*EXERCISE BRIEF:* From the data that follows, copy every line holding the string "band".

*EXTRACTED DATA:*

————————

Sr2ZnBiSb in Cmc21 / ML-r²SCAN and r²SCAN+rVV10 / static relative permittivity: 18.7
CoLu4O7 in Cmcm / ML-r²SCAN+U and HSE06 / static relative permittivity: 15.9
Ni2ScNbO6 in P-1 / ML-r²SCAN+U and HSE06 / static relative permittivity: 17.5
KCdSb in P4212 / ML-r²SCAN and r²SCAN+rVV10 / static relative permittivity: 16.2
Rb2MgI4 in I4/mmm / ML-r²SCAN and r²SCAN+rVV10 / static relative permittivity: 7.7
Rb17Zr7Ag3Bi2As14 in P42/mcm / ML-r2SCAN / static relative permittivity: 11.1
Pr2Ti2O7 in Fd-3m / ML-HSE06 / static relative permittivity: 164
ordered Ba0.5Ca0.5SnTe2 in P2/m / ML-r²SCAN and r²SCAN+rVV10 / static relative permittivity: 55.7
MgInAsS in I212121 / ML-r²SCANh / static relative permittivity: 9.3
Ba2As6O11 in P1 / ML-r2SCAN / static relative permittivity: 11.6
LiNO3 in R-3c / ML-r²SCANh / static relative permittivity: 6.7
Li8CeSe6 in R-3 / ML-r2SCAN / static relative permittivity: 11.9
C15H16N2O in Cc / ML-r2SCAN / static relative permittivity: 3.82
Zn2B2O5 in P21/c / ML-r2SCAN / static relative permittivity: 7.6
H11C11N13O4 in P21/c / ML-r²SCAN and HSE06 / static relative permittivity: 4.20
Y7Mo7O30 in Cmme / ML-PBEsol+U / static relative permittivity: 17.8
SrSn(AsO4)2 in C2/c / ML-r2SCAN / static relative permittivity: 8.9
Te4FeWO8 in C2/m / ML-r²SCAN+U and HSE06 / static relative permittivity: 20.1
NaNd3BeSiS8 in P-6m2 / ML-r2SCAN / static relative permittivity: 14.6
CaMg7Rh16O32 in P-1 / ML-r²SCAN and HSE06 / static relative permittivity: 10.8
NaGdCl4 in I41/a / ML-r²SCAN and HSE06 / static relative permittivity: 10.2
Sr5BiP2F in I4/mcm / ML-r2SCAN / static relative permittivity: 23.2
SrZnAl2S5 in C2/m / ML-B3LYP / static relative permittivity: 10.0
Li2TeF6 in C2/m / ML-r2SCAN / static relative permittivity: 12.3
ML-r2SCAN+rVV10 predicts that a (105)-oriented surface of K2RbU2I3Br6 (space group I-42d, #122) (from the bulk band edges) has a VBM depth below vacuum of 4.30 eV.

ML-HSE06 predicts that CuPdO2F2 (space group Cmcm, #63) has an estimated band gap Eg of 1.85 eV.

————————

*ANSWER SECTION:*
ML-r2SCAN+rVV10 predicts that a (105)-oriented surface of K2RbU2I3Br6 (space group I-42d, #122) (from the bulk band edges) has a VBM depth below vacuum of 4.30 eV.
ML-HSE06 predicts that CuPdO2F2 (space group Cmcm, #63) has an estimated band gap Eg of 1.85 eV.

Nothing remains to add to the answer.